▶ [The problem] Find and return every line of the data that contains the word "aluminum".
[Input data — start]
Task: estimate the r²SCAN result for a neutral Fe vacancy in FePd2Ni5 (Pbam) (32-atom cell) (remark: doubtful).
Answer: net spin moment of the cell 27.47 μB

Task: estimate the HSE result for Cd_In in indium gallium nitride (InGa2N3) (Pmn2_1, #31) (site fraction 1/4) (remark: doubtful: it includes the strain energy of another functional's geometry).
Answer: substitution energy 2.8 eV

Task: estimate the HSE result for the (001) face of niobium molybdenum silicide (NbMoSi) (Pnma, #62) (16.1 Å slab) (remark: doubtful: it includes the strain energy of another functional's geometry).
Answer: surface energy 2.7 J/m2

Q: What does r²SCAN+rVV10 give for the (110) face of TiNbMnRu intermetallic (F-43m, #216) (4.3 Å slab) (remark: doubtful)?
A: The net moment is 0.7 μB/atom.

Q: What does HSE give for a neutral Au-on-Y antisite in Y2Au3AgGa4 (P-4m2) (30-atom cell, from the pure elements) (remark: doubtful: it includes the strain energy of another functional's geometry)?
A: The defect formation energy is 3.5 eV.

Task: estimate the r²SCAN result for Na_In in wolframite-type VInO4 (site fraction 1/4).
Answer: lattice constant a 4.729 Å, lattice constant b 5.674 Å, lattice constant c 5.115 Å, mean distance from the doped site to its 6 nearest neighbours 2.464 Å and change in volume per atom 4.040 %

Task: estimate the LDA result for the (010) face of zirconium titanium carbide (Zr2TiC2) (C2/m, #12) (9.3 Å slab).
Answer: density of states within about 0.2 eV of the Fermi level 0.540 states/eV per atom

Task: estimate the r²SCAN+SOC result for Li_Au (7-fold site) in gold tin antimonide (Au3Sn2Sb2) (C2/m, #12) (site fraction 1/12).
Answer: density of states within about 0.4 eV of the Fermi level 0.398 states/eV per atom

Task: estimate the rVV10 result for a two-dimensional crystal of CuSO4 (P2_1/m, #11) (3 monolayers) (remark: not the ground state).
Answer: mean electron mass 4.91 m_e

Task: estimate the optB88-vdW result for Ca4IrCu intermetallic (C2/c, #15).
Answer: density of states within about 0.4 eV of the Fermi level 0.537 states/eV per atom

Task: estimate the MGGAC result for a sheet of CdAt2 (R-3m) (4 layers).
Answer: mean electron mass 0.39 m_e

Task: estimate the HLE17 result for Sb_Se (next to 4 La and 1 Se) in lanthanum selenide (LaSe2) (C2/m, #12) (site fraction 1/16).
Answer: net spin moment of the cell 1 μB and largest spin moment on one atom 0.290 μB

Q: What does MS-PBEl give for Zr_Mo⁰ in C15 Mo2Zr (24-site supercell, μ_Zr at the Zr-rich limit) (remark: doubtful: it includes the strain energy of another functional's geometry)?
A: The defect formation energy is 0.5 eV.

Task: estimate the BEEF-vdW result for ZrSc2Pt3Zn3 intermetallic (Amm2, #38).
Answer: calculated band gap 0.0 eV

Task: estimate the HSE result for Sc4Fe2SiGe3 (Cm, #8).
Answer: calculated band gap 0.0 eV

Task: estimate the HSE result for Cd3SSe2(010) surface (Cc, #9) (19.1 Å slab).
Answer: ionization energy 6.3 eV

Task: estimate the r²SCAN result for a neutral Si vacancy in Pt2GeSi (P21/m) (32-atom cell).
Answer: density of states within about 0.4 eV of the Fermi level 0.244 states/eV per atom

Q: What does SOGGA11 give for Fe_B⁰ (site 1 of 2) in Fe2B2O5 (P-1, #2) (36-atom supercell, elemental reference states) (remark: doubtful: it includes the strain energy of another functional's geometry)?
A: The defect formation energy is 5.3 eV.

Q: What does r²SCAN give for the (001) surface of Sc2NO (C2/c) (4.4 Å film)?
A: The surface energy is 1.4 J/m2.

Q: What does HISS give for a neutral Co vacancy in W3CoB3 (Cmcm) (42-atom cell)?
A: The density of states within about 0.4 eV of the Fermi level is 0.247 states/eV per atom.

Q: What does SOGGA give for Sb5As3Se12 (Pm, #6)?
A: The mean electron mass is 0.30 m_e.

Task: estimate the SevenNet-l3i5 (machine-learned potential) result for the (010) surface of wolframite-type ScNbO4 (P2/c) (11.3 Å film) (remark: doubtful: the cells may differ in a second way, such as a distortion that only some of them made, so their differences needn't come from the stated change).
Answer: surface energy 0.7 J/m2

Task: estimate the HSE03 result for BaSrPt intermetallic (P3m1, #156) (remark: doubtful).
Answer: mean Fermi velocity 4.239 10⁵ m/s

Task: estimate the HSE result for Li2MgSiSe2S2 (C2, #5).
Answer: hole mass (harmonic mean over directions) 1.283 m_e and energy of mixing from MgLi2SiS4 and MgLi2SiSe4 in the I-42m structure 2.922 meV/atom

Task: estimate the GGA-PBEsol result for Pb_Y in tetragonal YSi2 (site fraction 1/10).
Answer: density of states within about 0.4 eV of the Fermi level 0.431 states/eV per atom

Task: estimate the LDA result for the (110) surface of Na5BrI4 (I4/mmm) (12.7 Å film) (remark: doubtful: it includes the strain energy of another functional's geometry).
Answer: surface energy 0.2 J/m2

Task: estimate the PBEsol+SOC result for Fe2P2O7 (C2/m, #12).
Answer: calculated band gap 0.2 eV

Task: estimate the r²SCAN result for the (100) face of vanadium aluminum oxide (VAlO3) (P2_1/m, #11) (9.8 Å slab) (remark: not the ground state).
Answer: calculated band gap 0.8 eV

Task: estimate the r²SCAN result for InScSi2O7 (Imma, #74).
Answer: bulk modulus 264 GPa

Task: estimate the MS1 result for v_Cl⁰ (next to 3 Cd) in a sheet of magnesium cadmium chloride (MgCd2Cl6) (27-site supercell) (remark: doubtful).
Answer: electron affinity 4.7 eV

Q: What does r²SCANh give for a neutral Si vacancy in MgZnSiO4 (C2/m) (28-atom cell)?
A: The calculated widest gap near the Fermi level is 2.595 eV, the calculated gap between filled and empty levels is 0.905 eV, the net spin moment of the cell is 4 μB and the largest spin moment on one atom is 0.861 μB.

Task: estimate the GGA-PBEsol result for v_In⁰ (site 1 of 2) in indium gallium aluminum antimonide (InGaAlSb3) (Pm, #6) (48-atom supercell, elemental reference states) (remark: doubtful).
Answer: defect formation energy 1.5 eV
[Input data — finish]
▶ [Answer to this exercise]
Task: estimate the r²SCAN result for the (100) face of vanadium aluminum oxide (VAlO3) (P2_1/m, #11) (9.8 Å slab) (remark: not the ground state).
Task: estimate the GGA-PBEsol result for v_In⁰ (site 1 of 2) in indium gallium aluminum antimonide (InGaAlSb3) (Pm, #6) (48-atom supercell, elemental reference states) (remark: doubtful).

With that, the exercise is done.